» **Task brief**: Across the data below, count every line where the string "band" appears. Answer with the number alone.

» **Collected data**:

compound  space group  system  functional  remark  result
Ti<sub>6</sub>Fe<sub>7</sub>  R-3m  -  ML-r²SCAN  -  bulk modulus 138 GPa
ordered Cs<sub>1.5</sub>K<sub>1.5</sub>SbSe<sub>4</sub>  C2/c  -  ML-r²SCAN+rVV10  -  hole mass 5.0 m_e
Mg<sub>3</sub>Te<sub>2</sub>Se  P2<sub>1</sub>/m  tellurium-on-selenium antisite (TeSe), at the chemical potential limit most favorable to the defect  ML-r²SCAN+rVV10 with HSE06 band edges  further charges may be stable  formation energy with Fermi level in mid gap -0.07 eV
ZrO<sub>2</sub> covered by MnSi  -  -  ML-r²SCAN  a learned potential made the glass; this method failed a lab check  effective work function 4.11 eV
ordered In<sub>0.25</sub>Ga<sub>0.75</sub>Sb<sub>0.5</sub>As<sub>0.5</sub>  Pnma  -  ML-HSEsol  -  electronic permittivity 13.2
CrTi<sub>15</sub>N<sub>8</sub>  Imm2  neutral vacancy on the nitrogen sublattice (VN), N-rich regime  ML-GGA-PBEsol  -  defect formation energy 3.91 eV
In<sub>0.25</sub>Al<sub>0.125</sub>Ga<sub>0.625</sub>As/Zn<sub>0.8125</sub>Mg<sub>0.1875</sub>S<sub>0.75</sub>Te<sub>0.25</sub> interface, strained to ZnS<sub>0.8125</sub>Te<sub>0.1875</sub> (001)  -  -  ML-HSE06 with spin–orbit coupling  this method failed a lab check  electron barrier from the first layer into the second 0.27 eV
SrRu<sub>2</sub>Sb<sub>2</sub>  I4/mmm  -  ML-r²SCAN  -  mean linear thermal expansion at 300 K 10.3 ppm/K
Rb<sub>6</sub>SrF<sub>8</sub>  Fm-3m  -  ML-r²SCAN  -  hole mass 8.9 m_e
SrGeSe<sub>2</sub>  Pmc2<sub>1</sub>  (1 0 0) surface  ML-r²SCAN+rVV10  -  surface energy 0.59 J/m²
ordered Ga<sub>0.25</sub>Al<sub>0.75</sub>As  P-43m  interstitial aluminum diffusion, ion charge: 3, path: the easiest  ML-r²SCAN on a learned potential's paths  -  migration barrier 1.17 eV
LiZnVO4  R-3, rhombohedral  -  ML-HSE  -  predicted band gap 5.07 eV
amorphous Y48Si36B16 oxynitride with 50% N  -  -  ML-r²SCAN with HSE06's shift  a learned potential made the glass; this method failed a lab check  predicted Tauc gap 4.13 eV
Zn<sub>2</sub>H<sub>8</sub>Cl<sub>6</sub>NiAsZr  P2<sub>1</sub>/c  -  ML-r²SCAN+rVV10  -  energy of formation -0.78 eV per atom
ZrO<sub>2</sub> covered by Ru<sub>3</sub>V, interfacial oxygen 7 nm⁻²  -  -  ML-r²SCAN  a learned potential made the glass; this method failed a lab check  effective work function 4.94 eV
Si-terminated RuSi (111) covered by Co (0001)  -  -  ML-r²SCAN+rVV10  this method failed a lab check  work of separation 3.53 J/m²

Approximate values from a learned model for real and hypothetical materials (not first-principles results).

Task: estimate the ML-r2SCAN+rVV10 result for amorphous Sb0.8H0.2 (density 2.263 g/cm³) (remark: a learned potential made the glass).
Answer: average bond length d_avg 2.536 angstrom

Q: What does ML-r2SCAN+rVV10 give for amorphous Sb52W42In6 oxide (remark: a learned potential made the glass)?
A: The average bond length d_avg is 1.955 angstrom.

Estimates, from a fitted model

Columns: ML-estimated E_g [electron volts]; ML-estimated melting temperature T_m [K]; ML-estimated bulk modulus [GPa]; ML-estimated atomic volume Ω [Å³]; ML-estimated shear modulus [gigapascals]
Ba0.99Cr2P2Pt0.01Se8 1.17 1180 32.4 24.8 16.9
As₂BiCuS₆ 1.17 782 33.1 22.0 17.4
scandium tantalate 5.13 2316 195 11.54 87
monoclinic Cs₄GeIrO₆ [C2/m, no. 12] 1.27 1115 37.5 21.3 15.2
BaTa₀.₉₂Sb₁.₀₈V₂O₁₁ 2.51 1551 60 15.56 34.3
TmV1.8Ta0.2BiO8 2.63 1577 118 13.52 44.3
CdGe₂O₆Tl₂ 3.30 1052 54 16.55 23.4
LiGa0.33In0.67Te2 1.77 939 29.1 30.9 11.8
As₂Ba₃S₉Sr 2.45 1288 34.6 27.0 16.7
Zr₀.₄₆Ti₀.₅₄S₃ 1.36 1389 46.5 19.22 26.9
cubic ZnCo₀.₃Cu₀.₇Al₄O₈ [F-43m, no. 216] 3.35 1927 208 9.45 94
Tl2Sn(SbTe3)2 0.27 743 28.0 33.0 14.3
Ca₀.₂₃SePb₀.₇₇ 0.71 1399 53 28.3 26.6
Ba₃Ho₂Sb₄Se₁₆ 1.26 1139 30.3 28.6 16.2
B₀.₅Al₀.₅Pb₆BrO₇ 2.84 1070 37.7 19.34 18.1
orthorhombic NaErSi₀.₉₆Ge₀.₀₄O₄ [Pnma, no. 62] 6.40 1842 103 12.76 53
CdH₃B₀.₄C₁.₆SN₃Cl₂ 4.12 551 15.4 15.02 7.7
KCl₀.₉₂Br₀.₀₈O₄ 6.75 528 19.4 15.29 8.3
GeHgS₄Sr 3.01 1172 40.7 24.6 19.5
SnSe₀.₈S₀.₂ 0.90 1035 34.5 26.2 19.7
Cu₁.₀₄Al₀.₉S₁.₉₆ 3.37 1536 98 18.46 34.6
Br₂O₂Sr₂Zn 3.55 1270 49.9 20.1 27.4
Ca₂O₆SbTl 2.94 1857 147 12.90 66
Rb6MgSe4 2.57 1073 19.4 36.7 8.1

Values estimated by a neural network for materials that may not exist:

When triclinic Y2Zn4TeMoO12 in #1 is calculated with ML-r2SCAN, the heat of formation is -2.2 eV atom⁻¹.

{"compound": "orthorhombic calcium ethanedioate (CaC2O4)", "space_group": "#53", "system": "point defect As_i, growth conditions most conducive to defect formation", "method": "ML-r²SCAN with HSE06 band edges", "remark": "further charges may be stable", "midgap formation energy [eV]": 3.15}
{"compound": "Ta5B6 contact to β-Ga2O3 (100)", "method": "ML-r²SCAN with HSE06 band edges", "remark": "this method failed a lab check", "n-type barrier height [eV]": 0.36}
{"compound": "Ti2CN", "space_group": "P4/mmm", "method": "ML-DFT (r2SCAN)", "electron-phonon resistivity at 300 K [μΩ cm]": 15.2}
{"compound": "Cu3Au(111) on HfGeO4(112) (scheelite structure)", "method": "ML-r²SCAN+rVV10 with HSE06 band edges", "n-type barrier height [eV]": 3.06}
{"compound": "tetragonal BaMn2OSe2", "space_group": "#123", "system": "for T = 300 K", "method": "ML-DFT (r2SCAN)", "isotopically pure lattice thermal conductivity [W/(m·K)]": 2.93}
{"compound": "triclinic C20Li26MnN4Pd12S2", "space_group": "#2", "method": "ML-r²SCAN+rVV10", "bulk elastic modulus [GPa]": 74}
{"compound": "HfB2 contact to InAs (100)", "method": "ML-DFT (r2SCAN)", "specific interfacial energy [J/m^2]": 1.81}
{"compound": "AuTaCoIr", "space_group": "F-43m", "system": "(110) surface", "method": "ML-DFT (r2SCAN)", "work function Φ [eV]": 4.85}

» **Expected answer**: 5